(TASK OBJECTIVE)
Starting with the line containing "S -5.458 -3.147 -6.823" and going on through the line containing "S -16.339 -1.037 -3.56", return the lines of the data below exactly, and only those.

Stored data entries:
++++++
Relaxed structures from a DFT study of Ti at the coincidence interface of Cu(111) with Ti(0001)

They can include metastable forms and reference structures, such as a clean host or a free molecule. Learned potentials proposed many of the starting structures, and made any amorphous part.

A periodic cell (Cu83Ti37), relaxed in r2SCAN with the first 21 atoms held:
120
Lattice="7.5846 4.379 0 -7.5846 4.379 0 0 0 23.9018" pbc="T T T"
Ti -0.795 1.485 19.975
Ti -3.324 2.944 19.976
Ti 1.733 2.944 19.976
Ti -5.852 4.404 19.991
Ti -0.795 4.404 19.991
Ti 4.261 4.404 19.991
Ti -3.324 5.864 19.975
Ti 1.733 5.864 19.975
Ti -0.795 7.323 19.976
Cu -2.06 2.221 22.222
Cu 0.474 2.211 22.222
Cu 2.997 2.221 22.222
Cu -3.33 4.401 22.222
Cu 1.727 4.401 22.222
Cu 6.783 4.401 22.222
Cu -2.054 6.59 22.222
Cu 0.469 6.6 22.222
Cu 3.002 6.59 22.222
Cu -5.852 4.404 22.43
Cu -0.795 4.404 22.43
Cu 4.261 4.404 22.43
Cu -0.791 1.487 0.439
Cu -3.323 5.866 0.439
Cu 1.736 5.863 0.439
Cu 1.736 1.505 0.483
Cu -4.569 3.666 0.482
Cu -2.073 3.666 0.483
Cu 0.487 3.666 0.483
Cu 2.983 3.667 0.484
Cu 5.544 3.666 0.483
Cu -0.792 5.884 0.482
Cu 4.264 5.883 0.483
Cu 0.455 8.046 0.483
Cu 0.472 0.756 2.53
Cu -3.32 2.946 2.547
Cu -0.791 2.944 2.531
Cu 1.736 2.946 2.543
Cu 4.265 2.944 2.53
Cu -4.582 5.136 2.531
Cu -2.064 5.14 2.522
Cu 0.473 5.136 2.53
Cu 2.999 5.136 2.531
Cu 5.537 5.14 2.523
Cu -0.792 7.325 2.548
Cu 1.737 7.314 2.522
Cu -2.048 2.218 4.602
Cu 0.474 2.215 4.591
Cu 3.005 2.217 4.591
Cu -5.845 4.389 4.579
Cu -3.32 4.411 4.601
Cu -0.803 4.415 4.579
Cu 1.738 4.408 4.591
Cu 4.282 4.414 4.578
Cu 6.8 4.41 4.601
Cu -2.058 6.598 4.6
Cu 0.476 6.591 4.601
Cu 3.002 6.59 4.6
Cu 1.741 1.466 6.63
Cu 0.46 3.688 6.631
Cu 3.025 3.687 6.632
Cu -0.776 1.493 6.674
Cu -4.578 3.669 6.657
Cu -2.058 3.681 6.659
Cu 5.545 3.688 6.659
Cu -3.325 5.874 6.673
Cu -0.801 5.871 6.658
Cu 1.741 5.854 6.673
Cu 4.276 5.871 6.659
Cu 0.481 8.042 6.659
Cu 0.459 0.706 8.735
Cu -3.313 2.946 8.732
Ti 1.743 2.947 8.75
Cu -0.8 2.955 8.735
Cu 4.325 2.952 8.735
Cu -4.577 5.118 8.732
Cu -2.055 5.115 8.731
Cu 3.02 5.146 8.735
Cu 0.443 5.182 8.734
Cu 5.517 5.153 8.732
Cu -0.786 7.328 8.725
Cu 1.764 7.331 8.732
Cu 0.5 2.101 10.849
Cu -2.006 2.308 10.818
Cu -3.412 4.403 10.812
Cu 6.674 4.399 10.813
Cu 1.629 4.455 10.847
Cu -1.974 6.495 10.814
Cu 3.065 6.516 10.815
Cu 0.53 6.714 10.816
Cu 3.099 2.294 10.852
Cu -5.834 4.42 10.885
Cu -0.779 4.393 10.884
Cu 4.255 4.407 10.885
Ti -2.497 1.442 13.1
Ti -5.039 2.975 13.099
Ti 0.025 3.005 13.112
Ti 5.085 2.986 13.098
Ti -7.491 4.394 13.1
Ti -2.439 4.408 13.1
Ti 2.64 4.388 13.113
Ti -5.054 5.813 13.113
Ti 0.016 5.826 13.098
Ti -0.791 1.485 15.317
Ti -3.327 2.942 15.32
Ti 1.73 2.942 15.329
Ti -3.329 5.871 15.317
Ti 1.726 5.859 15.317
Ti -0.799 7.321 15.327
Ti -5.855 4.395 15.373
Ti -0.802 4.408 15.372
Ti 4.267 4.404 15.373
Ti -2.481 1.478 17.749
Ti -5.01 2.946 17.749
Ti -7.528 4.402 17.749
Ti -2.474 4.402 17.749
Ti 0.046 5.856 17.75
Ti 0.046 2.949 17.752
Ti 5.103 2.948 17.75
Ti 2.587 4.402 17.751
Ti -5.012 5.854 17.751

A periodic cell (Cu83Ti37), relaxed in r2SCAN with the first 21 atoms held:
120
++++++
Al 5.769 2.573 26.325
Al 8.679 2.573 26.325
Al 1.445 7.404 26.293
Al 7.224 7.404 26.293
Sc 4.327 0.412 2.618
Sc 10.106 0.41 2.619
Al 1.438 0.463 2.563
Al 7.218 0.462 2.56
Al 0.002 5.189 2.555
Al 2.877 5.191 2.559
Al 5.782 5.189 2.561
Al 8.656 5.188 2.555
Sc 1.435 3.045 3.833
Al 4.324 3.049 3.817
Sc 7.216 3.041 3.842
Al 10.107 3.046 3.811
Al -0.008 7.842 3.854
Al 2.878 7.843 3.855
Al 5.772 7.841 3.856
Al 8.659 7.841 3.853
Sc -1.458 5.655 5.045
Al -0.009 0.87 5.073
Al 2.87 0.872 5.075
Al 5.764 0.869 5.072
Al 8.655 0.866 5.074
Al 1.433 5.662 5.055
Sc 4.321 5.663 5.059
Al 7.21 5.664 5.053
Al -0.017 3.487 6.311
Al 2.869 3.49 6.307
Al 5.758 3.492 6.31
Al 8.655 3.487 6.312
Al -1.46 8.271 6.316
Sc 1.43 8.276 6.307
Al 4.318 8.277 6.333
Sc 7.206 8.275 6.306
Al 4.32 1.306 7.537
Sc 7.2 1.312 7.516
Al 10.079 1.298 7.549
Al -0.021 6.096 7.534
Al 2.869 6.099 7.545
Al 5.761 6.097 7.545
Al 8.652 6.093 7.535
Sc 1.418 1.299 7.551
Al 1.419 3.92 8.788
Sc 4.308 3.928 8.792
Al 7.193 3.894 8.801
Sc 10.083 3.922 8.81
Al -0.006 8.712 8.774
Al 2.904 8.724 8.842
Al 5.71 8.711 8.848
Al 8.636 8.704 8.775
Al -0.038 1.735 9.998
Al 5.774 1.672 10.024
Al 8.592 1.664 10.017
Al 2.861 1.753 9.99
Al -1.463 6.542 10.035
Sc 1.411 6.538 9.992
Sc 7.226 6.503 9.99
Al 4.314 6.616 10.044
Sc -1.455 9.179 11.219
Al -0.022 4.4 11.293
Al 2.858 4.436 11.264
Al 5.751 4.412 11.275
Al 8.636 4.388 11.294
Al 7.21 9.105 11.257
++++++
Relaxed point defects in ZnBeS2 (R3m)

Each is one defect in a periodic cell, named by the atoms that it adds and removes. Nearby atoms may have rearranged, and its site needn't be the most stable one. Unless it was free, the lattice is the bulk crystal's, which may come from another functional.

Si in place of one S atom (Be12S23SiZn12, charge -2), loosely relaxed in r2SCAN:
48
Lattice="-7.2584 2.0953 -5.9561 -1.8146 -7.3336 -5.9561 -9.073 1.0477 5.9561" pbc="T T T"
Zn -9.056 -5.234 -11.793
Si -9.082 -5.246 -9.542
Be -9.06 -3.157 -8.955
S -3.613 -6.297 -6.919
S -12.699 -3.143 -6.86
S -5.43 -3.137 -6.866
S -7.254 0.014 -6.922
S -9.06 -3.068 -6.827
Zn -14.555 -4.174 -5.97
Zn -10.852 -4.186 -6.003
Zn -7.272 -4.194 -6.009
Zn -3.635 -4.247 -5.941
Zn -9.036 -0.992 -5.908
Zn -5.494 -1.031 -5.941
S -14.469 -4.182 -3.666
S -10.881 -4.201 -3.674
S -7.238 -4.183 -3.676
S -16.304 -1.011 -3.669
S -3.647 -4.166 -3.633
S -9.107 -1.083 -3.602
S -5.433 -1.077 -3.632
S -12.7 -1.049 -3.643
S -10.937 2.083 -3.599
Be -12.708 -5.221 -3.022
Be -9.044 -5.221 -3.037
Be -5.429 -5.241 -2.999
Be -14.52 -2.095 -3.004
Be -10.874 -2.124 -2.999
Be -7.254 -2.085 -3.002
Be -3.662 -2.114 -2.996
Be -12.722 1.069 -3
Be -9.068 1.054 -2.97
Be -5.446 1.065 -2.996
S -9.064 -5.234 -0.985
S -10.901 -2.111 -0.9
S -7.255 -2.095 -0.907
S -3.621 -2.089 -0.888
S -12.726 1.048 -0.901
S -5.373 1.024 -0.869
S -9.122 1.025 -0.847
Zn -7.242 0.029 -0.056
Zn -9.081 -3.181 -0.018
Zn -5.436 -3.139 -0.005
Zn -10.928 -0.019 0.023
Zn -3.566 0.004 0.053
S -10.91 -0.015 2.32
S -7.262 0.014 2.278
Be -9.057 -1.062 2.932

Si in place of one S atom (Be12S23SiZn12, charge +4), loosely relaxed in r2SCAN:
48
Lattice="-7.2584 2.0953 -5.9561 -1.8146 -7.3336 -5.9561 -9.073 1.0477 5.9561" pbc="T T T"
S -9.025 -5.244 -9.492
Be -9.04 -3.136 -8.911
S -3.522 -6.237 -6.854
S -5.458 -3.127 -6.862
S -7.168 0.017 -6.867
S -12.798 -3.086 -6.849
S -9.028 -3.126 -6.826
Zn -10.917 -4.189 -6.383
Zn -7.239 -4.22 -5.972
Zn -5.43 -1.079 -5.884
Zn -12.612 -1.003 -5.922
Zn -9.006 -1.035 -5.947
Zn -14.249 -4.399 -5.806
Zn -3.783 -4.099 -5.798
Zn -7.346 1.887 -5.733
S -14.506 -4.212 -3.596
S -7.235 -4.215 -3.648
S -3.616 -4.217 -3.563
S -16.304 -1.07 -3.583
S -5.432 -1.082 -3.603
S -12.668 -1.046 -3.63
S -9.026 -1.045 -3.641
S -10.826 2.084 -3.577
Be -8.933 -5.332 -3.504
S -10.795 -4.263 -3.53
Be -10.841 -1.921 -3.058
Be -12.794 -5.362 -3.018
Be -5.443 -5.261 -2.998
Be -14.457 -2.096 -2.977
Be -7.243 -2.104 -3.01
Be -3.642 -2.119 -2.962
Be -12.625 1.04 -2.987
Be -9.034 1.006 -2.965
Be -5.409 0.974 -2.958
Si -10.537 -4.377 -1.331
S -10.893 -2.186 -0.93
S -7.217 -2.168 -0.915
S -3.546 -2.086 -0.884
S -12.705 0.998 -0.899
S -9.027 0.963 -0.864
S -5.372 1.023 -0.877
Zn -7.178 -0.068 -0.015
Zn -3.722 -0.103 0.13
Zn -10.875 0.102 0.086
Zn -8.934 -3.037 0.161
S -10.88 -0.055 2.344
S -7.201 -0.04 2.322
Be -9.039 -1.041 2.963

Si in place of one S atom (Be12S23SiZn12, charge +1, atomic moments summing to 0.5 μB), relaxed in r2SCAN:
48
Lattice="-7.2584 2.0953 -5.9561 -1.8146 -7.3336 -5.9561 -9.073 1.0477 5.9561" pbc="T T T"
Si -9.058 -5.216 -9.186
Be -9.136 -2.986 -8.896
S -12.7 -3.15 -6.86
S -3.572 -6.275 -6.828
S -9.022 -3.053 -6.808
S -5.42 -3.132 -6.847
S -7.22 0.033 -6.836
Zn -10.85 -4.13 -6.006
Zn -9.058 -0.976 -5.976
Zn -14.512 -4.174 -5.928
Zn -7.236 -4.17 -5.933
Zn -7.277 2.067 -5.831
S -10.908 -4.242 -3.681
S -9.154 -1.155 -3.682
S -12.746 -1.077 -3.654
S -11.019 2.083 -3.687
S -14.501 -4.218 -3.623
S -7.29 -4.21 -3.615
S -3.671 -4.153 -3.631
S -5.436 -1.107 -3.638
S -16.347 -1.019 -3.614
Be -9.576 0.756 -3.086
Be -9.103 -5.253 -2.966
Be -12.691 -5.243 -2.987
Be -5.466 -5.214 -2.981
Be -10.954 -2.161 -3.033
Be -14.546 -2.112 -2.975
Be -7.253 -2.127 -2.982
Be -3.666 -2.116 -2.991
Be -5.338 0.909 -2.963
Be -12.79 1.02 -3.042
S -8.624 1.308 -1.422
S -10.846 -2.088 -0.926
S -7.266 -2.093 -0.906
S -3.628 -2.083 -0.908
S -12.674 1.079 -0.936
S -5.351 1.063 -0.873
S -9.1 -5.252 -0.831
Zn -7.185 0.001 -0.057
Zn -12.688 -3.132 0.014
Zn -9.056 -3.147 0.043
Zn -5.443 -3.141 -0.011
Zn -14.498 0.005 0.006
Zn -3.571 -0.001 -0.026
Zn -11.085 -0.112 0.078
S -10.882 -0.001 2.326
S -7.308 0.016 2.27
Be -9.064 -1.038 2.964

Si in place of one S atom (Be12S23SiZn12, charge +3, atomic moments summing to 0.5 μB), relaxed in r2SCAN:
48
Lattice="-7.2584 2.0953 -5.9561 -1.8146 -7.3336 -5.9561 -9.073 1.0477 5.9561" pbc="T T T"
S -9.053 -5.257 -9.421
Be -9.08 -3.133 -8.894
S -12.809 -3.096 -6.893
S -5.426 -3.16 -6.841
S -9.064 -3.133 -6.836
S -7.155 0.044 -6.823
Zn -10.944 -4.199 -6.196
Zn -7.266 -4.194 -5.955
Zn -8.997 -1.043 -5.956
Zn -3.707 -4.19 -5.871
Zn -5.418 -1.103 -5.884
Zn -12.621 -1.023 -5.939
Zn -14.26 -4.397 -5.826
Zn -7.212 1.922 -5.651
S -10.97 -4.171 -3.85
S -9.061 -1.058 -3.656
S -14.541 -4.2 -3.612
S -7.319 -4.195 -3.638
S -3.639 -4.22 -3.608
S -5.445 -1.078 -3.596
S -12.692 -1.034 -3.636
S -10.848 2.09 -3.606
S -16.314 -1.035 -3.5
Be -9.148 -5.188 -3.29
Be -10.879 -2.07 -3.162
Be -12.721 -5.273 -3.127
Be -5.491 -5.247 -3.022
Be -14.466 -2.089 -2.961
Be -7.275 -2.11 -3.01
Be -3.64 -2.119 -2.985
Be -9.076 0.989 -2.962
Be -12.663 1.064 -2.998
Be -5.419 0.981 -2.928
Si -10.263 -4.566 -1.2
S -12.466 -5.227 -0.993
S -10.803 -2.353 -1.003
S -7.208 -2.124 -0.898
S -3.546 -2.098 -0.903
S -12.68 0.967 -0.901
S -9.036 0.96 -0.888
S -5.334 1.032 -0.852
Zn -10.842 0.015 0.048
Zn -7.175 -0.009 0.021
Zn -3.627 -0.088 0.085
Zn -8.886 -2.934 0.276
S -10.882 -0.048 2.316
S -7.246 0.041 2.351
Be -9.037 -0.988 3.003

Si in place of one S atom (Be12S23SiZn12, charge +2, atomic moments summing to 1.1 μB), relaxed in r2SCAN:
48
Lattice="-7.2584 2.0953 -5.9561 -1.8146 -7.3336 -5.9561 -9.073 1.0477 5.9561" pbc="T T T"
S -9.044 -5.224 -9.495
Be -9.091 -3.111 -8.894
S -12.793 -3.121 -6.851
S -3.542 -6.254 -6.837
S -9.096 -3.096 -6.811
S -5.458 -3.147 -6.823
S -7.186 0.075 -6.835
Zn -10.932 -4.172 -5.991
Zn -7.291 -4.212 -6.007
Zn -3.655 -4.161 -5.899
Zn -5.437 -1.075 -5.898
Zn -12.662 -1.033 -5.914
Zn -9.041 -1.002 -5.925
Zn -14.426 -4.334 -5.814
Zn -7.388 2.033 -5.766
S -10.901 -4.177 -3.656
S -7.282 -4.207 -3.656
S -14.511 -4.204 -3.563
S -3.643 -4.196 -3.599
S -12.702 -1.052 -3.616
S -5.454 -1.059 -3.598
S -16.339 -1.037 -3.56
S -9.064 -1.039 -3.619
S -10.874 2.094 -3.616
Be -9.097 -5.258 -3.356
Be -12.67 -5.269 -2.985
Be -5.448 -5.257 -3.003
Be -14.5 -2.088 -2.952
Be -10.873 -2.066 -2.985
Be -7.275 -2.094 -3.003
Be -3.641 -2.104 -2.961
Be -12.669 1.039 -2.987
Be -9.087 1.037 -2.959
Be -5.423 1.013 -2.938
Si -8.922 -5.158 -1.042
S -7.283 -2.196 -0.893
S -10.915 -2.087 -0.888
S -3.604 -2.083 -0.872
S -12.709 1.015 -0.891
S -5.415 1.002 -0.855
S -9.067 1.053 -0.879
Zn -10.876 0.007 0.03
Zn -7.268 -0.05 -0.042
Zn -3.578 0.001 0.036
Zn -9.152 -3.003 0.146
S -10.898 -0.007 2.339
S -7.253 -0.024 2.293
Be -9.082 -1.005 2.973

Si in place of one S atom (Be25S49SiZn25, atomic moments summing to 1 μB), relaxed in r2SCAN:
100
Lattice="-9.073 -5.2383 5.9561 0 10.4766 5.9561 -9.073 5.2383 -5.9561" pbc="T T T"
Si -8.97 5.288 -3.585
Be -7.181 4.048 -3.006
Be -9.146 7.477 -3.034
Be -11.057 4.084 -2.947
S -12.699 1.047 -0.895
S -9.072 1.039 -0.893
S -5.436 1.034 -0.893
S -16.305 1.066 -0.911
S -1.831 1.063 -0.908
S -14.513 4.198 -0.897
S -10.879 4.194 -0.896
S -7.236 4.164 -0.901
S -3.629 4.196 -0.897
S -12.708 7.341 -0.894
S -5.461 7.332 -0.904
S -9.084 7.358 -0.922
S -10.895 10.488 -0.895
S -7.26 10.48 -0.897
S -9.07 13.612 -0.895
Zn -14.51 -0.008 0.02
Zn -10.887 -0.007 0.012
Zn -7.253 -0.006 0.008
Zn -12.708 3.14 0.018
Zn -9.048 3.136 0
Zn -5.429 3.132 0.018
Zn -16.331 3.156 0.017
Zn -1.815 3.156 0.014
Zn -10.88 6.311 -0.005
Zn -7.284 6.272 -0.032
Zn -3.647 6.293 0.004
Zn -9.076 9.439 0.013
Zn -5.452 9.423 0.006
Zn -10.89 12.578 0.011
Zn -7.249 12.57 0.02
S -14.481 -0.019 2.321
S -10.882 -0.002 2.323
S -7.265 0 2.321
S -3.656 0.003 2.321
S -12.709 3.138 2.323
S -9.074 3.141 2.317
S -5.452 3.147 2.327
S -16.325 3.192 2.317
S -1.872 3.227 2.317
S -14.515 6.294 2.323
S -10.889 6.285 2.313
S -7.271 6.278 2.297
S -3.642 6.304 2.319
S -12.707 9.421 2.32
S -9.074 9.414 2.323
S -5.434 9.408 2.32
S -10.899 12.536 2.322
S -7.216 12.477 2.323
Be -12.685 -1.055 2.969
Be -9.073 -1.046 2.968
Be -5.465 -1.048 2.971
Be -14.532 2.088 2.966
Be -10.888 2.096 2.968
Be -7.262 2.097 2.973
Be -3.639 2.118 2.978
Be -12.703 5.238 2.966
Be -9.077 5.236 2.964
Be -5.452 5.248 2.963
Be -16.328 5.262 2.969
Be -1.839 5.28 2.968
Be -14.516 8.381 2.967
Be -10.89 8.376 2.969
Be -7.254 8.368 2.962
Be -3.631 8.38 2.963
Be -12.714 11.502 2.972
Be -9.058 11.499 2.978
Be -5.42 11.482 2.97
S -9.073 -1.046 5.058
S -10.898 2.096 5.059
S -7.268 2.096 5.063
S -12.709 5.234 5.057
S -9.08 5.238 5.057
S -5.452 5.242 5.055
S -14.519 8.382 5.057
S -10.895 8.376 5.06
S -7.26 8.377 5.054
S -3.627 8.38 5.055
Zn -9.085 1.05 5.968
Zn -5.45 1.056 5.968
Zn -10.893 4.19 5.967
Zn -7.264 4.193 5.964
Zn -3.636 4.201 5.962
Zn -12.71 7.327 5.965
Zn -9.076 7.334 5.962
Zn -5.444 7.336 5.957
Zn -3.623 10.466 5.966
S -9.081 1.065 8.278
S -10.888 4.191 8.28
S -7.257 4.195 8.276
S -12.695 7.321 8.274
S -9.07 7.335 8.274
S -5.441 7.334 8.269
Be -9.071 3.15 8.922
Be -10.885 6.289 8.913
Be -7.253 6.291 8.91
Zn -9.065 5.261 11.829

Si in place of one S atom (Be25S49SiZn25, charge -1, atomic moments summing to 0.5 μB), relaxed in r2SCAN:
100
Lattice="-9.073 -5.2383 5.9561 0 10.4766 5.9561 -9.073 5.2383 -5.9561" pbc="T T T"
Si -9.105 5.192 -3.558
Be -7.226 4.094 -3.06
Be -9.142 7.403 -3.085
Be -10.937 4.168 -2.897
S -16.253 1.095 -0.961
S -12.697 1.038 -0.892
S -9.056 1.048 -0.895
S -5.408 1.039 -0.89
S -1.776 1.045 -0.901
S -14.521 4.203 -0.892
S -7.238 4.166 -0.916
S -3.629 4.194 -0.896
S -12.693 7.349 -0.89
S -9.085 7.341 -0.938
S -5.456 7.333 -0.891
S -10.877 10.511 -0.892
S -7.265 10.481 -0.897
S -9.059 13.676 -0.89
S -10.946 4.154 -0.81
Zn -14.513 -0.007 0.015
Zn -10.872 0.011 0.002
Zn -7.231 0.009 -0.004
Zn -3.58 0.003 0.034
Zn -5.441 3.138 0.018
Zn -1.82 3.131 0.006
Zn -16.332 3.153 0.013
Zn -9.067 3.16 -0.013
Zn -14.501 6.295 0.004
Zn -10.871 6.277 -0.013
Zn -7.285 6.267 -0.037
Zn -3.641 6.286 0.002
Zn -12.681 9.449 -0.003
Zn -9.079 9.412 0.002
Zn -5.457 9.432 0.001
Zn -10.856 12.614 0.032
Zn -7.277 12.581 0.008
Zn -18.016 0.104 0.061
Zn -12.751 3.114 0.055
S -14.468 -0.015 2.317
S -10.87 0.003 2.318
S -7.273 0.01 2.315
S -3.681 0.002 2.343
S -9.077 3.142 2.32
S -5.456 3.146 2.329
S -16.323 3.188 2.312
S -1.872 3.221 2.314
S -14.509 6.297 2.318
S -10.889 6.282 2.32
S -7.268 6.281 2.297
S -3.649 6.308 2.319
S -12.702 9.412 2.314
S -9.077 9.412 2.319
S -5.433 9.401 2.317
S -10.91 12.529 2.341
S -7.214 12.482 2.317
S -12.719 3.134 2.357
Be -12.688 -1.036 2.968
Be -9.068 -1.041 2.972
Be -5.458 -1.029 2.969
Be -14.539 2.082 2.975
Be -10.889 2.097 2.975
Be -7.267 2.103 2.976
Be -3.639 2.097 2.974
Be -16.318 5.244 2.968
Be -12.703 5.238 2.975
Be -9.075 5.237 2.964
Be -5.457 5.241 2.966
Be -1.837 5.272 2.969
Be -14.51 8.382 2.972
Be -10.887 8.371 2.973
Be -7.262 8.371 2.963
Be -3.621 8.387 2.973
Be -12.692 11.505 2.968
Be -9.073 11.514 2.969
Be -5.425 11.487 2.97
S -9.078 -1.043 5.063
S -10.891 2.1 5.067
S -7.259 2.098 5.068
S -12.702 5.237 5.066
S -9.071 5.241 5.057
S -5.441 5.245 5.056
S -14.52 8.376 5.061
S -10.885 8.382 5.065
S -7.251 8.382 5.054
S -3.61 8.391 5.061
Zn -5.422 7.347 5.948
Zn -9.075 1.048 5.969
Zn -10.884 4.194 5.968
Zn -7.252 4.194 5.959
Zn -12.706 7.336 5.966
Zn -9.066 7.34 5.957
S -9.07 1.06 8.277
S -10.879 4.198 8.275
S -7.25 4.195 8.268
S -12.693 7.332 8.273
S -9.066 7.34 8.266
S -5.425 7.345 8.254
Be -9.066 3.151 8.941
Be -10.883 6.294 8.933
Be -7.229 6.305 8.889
++++++
(REPLY)
S -5.458 -3.147 -6.823
S -7.186 0.075 -6.835
Zn -10.932 -4.172 -5.991
Zn -7.291 -4.212 -6.007
Zn -3.655 -4.161 -5.899
Zn -5.437 -1.075 -5.898
Zn -12.662 -1.033 -5.914
Zn -9.041 -1.002 -5.925
Zn -14.426 -4.334 -5.814
Zn -7.388 2.033 -5.766
S -10.901 -4.177 -3.656
S -7.282 -4.207 -3.656
S -14.511 -4.204 -3.563
S -3.643 -4.196 -3.599
S -12.702 -1.052 -3.616
S -5.454 -1.059 -3.598
S -16.339 -1.037 -3.56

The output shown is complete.